▸ **TRY IT**: Task for the records below: count the lines that contain the word "outermost" and give only that number.

▸ **DATA FOR THIS EXERCISE**:
§ §

{"formula": "Hf3TaNb2C6", "sg": "C2/m", "case": "(010) surface, 14.4 Å film", "xc": "r²SCAN+SOC", "work function [eV]": 3.56}
{"formula": "BaLaAl2Ge2(11-20) slab", "sg": "P-3m1", "case": "6.4 Å slab", "xc": "PBEsol", "work function [eV]": 3.67}
{"formula": "Cu3Al(0001) slab", "sg": "P63/mmc", "case": "8.4 Å slab", "xc": "r²SCAN+D3(BJ)-ATM", "work function [eV]": 4.79}
{"formula": "Ti3In", "case": "(001) film, about 10 Å thick ({10-10} on the underlying hexagonal axes), with Ga for the outermost In", "xc": "HSE06", "work function [eV]": 4.11}
{"formula": "Sc3Ru2NiSn3", "case": "(10-10) thin film, thickness ≈ 13 Å, indices referred to the ordered cell, Ti substituted for the outermost Sc", "xc": "PBEsol", "work function [eV]": 4.43}
{"formula": "MnNi2Ga3", "sg": "P4/mmm", "case": "(101) surface, 10.5 Å film", "xc": "r2SCAN", "work function [eV]": 4.48}
{"formula": "SnAsTe3", "case": "point defect Pb_As in a sheet, 1 in every 7 substituted", "xc": "r2SCAN", "remark": "doubtful: the cells may differ in a second way, such as a distortion that only some of them made, so their differences needn't come from the stated change", "work function [eV]": 5.01}
{"formula": "Sr2IrCuO6(100) slab", "sg": "I4/m", "case": "10.6 Å slab", "xc": "PBEsol", "remark": "not the ground state", "work function [eV]": 4.92}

Simulation summary

Crystal & Symmetry & System & Method & Remark & Result & lab value \\
\hline
LuSi2TaO8 & I-4m2 & on the lattice of LaSi2TaO8 & hybrid DFT (HSE06) & - & calculated bandgap 4.69 eV & - \\
gamma-Si3N4 & Fd-3m & +3% biaxial strain in the (111) plane & sX-LDA & - & calculated minimum vertical band gap 3.746 eV; strain energy per atom 38.92 meV per atom; avg. in-plane stress (+ = tension) 25.14 GPa & unstrained Si3N4 (γ, spinel, Fd-3m): band gap 5.05 eV \\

§ §

▸ **RESULT BELOW**: 2